• _Exercise objective_
The response must be a precise copy of the records that follow.

• _Dataset entries_
Simulation summary

[HSE06+D3] Bi2TeS2 (R3m, rhombohedral): volume per atom = 27 Å3/atom
[r2SCAN meta-GGA] NbS2Br2 (C2/m, monoclinic): hole effective mass in the heaviest direction = 9.54 m0, splitting between the top two valence bands at the VBM = 1.12 eV, closest approach in energy of the next band to the lowest conduction band in the vicinity of the CBM = 0.49 eV, minimum energy spacing between the highest and second-highest valence bands near the band edge = 0.78 eV, ⟨m_h*⟩ parallel to the layers (r²SCAN) = 4.13 m0
[r²SCAN+rVV10] RhCuTe2 (P-3m1, trigonal): E_f = -0.3 eV per atom
[Boltzmann equation in r²SCAN] anatase (TiO2), temperature: 300, grain: 20: mean κ_lat at T = 300 K obtained by solving the phonon Boltzmann equation with r2SCAN force constants = 10.41 W/(m K), smallest eigenvalue of the κ_L tensor at 300 K (r2SCAN-BTE) = 7.29 W/(m K), max/min LTC anisotropy at 300 K (DFT-r2SCAN + BTE) = 1.64, mean relative phonon linewidth at 300 K (BTE, r2SCAN) = 3.8 %, wave-like tunneling fraction of the lattice thermal conductivity at 300 K from the Boltzmann transport equation with r2SCAN = 6 %, phonon thermal conductivity for 20 nm grains at 300 K calculated with r2SCAN = 5.3 W/(m K) [measured: TiO2 (anatase, I41/amd): thermal conductivity 5.7 W/(m K) (300 nm polycrystalline sputtered film, through-thickness, electrical conductivity below 3 S/m, pulsed light heating thermoreflectance)]
[r²SCAN+rVV10] SnZnSe2 (R3m, rhombohedral) (remark: without LO-TO splitting): highest optical phonon frequency at Γ = 212 cm⁻¹
[derived from a calculation of effective masses (r²SCAN on HSE06+D3's structure, without spin-orbit coupling)] SnGeI4 (P2/m): ⟨m_h*⟩ parallel to the layers (r²SCAN) = 0.86 m0
[HSE06 hybrid DFT] K2NbSbO6 (I4/mmm): calculated direct band gap = 3.81 eV, ρ = 5.17 g/cm^3
[r²SCAN+rVV10] Rh2Ca (Fd-3m, cubic): ρ = 7.83 g/cm^3, signed distance to the hull of all other phases (positive above) = 8 meV atom⁻¹, cohesive energy = 5.04 eV per atom, density of states at the Fermi energy = 1.12 per eV per atom
[r2SCAN meta-GGA] Zr2PtN2 (I4/mmm, tetragonal): calculated energy gap = 0.0 eV
[r²SCAN+rVV10] half-Heusler IrZrSb: hole effective mass in the heaviest direction = 0.59 m0, splitting between the top two valence bands at the VBM = 0.00 eV, closest approach in energy of the next band to the lowest conduction band in the vicinity of the CBM = 0.11 eV, minimum energy spacing between the highest and second-highest valence bands near the band edge = 0.00 eV, mean effective mass m* of the heavier charge carrier = 0.59 m0
[r²SCAN+rVV10] SnCaAsBr3 (R3m, rhombohedral): ρ = 4.08 g/cm^3, cohesive energy = 3.51 eV per atom
[a calculation of the electrons' pair interaction (RPA screening on LDA's bands)] LiPdTl2 (Fm-3m): electron-electron repulsion parameter μ = 0.18
[at 0 K, the Pockels tensor] LiCa2ScO4 (I4/mmm): maximum r_ij^S = 0.00 pm/V, highest ratio of constant-strain n³r to relative permittivity along the field = 0.00 pm/V, clamped (n³r)_max = 0.0 pm/V
[r2SCAN meta-GGA] TlF (F-43m, cubic): ion-clamped dielectric constant = 3.32
[r2SCAN meta-GGA] RuMg2H6 (I4/m, tetragonal): ρ = 3.56 g/cm^3, cohesive energy = 3.04 eV per atom
[r2SCAN meta-GGA] V2AlCoO8 (P2, monoclinic): static dielectric constant ε_0 = 75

• _Expected output_
Simulation summary

[HSE06+D3] Bi2TeS2 (R3m, rhombohedral): volume per atom = 27 Å3/atom
[r2SCAN meta-GGA] NbS2Br2 (C2/m, monoclinic): hole effective mass in the heaviest direction = 9.54 m0, splitting between the top two valence bands at the VBM = 1.12 eV, closest approach in energy of the next band to the lowest conduction band in the vicinity of the CBM = 0.49 eV, minimum energy spacing between the highest and second-highest valence bands near the band edge = 0.78 eV, ⟨m_h*⟩ parallel to the layers (r²SCAN) = 4.13 m0
[r²SCAN+rVV10] RhCuTe2 (P-3m1, trigonal): E_f = -0.3 eV per atom
[Boltzmann equation in r²SCAN] anatase (TiO2), temperature: 300, grain: 20: mean κ_lat at T = 300 K obtained by solving the phonon Boltzmann equation with r2SCAN force constants = 10.41 W/(m K), smallest eigenvalue of the κ_L tensor at 300 K (r2SCAN-BTE) = 7.29 W/(m K), max/min LTC anisotropy at 300 K (DFT-r2SCAN + BTE) = 1.64, mean relative phonon linewidth at 300 K (BTE, r2SCAN) = 3.8 %, wave-like tunneling fraction of the lattice thermal conductivity at 300 K from the Boltzmann transport equation with r2SCAN = 6 %, phonon thermal conductivity for 20 nm grains at 300 K calculated with r2SCAN = 5.3 W/(m K) [measured: TiO2 (anatase, I41/amd): thermal conductivity 5.7 W/(m K) (300 nm polycrystalline sputtered film, through-thickness, electrical conductivity below 3 S/m, pulsed light heating thermoreflectance)]
[r²SCAN+rVV10] SnZnSe2 (R3m, rhombohedral) (remark: without LO-TO splitting): highest optical phonon frequency at Γ = 212 cm⁻¹
[derived from a calculation of effective masses (r²SCAN on HSE06+D3's structure, without spin-orbit coupling)] SnGeI4 (P2/m): ⟨m_h*⟩ parallel to the layers (r²SCAN) = 0.86 m0
[HSE06 hybrid DFT] K2NbSbO6 (I4/mmm): calculated direct band gap = 3.81 eV, ρ = 5.17 g/cm^3
[r²SCAN+rVV10] Rh2Ca (Fd-3m, cubic): ρ = 7.83 g/cm^3, signed distance to the hull of all other phases (positive above) = 8 meV atom⁻¹, cohesive energy = 5.04 eV per atom, density of states at the Fermi energy = 1.12 per eV per atom
[r2SCAN meta-GGA] Zr2PtN2 (I4/mmm, tetragonal): calculated energy gap = 0.0 eV
[r²SCAN+rVV10] half-Heusler IrZrSb: hole effective mass in the heaviest direction = 0.59 m0, splitting between the top two valence bands at the VBM = 0.00 eV, closest approach in energy of the next band to the lowest conduction band in the vicinity of the CBM = 0.11 eV, minimum energy spacing between the highest and second-highest valence bands near the band edge = 0.00 eV, mean effective mass m* of the heavier charge carrier = 0.59 m0
[r²SCAN+rVV10] SnCaAsBr3 (R3m, rhombohedral): ρ = 4.08 g/cm^3, cohesive energy = 3.51 eV per atom
[a calculation of the electrons' pair interaction (RPA screening on LDA's bands)] LiPdTl2 (Fm-3m): electron-electron repulsion parameter μ = 0.18
[at 0 K, the Pockels tensor] LiCa2ScO4 (I4/mmm): maximum r_ij^S = 0.00 pm/V, highest ratio of constant-strain n³r to relative permittivity along the field = 0.00 pm/V, clamped (n³r)_max = 0.0 pm/V
[r2SCAN meta-GGA] TlF (F-43m, cubic): ion-clamped dielectric constant = 3.32
[r2SCAN meta-GGA] RuMg2H6 (I4/m, tetragonal): ρ = 3.56 g/cm^3, cohesive energy = 3.04 eV per atom
[r2SCAN meta-GGA] V2AlCoO8 (P2, monoclinic): static dielectric constant ε_0 = 75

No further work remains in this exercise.